### Brief
Identify all lines in the data containing the string "give". Copy them out.

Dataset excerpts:

------------------------------------------------------------------------

Task: estimate the ML-HSE06 result for SrMg2Sc2N4 in C2.
Answer: high-frequency dielectric constant 5.45

Task: estimate the ML-HSE06 result for Li9Cr3CuF21 in P21/m.
Answer: high-frequency dielectric constant 2.20

Q: What does ML-r2SCAN give for Ga5Sb3Se3 in C2?
A: The ion-clamped dielectric constant (r²SCAN) is 10.8.

Task: estimate the ML-r2SCAN result for Ra2MoO5 in I4cm.
Answer: ion-clamped dielectric constant (r²SCAN) 3.69

Q: What does ML-r2SCAN give for Ca6AlP5 in P63/mcm?
A: The ion-clamped dielectric constant (r²SCAN) is 6.97.

Q: What does ML-HSE06 give for ordered ZnTe0.75Se0.25 in Pmn21?
A: The high-frequency dielectric constant is 6.99.

Q: What does ML-HSE06 give for YAsS4 in C2/c?
A: The high-frequency dielectric constant is 5.07.

Q: What does ML-HSE06 give for LiH6TeO6F in R3?
A: The high-frequency dielectric constant is 2.50.

Task: estimate the ML-HSE06 result for C12H8BrFO in P21.
Answer: high-frequency dielectric constant 2.96

Task: estimate the ML-r2SCAN result for LaB2SbMoO9 in Pm.
Answer: high-frequency dielectric constant 3.83

Task: estimate the ML-HSE06 result for Zn4(O2)9 in P6422.
Answer: high-frequency dielectric constant 2.83

Task: estimate the ML-r2SCANh result for AlNb3O6 in R-3c.
Answer: high-frequency dielectric constant 7.59

Q: What does ML-r2SCAN give for TaPO5 in C2/c?
A: The high-frequency dielectric constant is 3.65.

Q: What does ML-r2SCAN give for MgAs2S6 in P-31m?
A: The ion-clamped dielectric constant (r²SCAN) is 9.3.

Task: estimate the ML-HSE06 result for ZnCoAs2P2O12 in Pnn2.
Answer: high-frequency dielectric constant 3.13

Task: estimate the ML-r2SCAN and HSE06 result for YScCrSeO8 in P-1.
Answer: high-frequency dielectric constant 4.17

Task: estimate the ML-r2SCAN result for Ba2V3Si4Ge2S16 in I-42m.
Answer: ion-clamped dielectric constant (r²SCAN) 5.98

Task: estimate the ML-r2SCAN result for Sr2InS4 in P-1.
Answer: ion-clamped dielectric constant (r²SCAN) 4.82

Q: What does ML-HSE06 give for HoAl3(BO3)4 in R32?
A: The high-frequency dielectric constant is 3.00.

Q: What does ML-r2SCAN give for MgSiP2 in P-4m2?
A: The ion-clamped dielectric constant (r²SCAN) is 7.85.

Task: estimate the ML-r2SCAN and r2SCAN+rVV10 result for HgBe2Se3 in Fdd2.
Answer: high-frequency dielectric constant 7.01

Q: What does ML-r2SCAN give for Sr3Al2O6 in I4/mmm?
A: The high-frequency dielectric constant is 3.41.

Task: estimate the ML-r2SCAN result for LiLaZn2Bi5PO18 in P-1.
Answer: ion-clamped dielectric constant (r²SCAN) 5.28

Task: estimate the ML-r2SCAN result for CsRbCa2Sb2 in P4mm.
Answer: ion-clamped dielectric constant (r²SCAN) 5.44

------------------------------------------------------------------------

### Answer for this exercise
Q: What does ML-r2SCAN give for Ga5Sb3Se3 in C2?
Q: What does ML-r2SCAN give for Ca6AlP5 in P63/mcm?
Q: What does ML-HSE06 give for ordered ZnTe0.75Se0.25 in Pmn21?
Q: What does ML-HSE06 give for YAsS4 in C2/c?
Q: What does ML-HSE06 give for LiH6TeO6F in R3?
Q: What does ML-r2SCAN give for TaPO5 in C2/c?
Q: What does ML-r2SCAN give for MgAs2S6 in P-31m?
Q: What does ML-HSE06 give for HoAl3(BO3)4 in R32?
Q: What does ML-r2SCAN give for MgSiP2 in P-4m2?
Q: What does ML-r2SCAN give for Sr3Al2O6 in I4/mmm?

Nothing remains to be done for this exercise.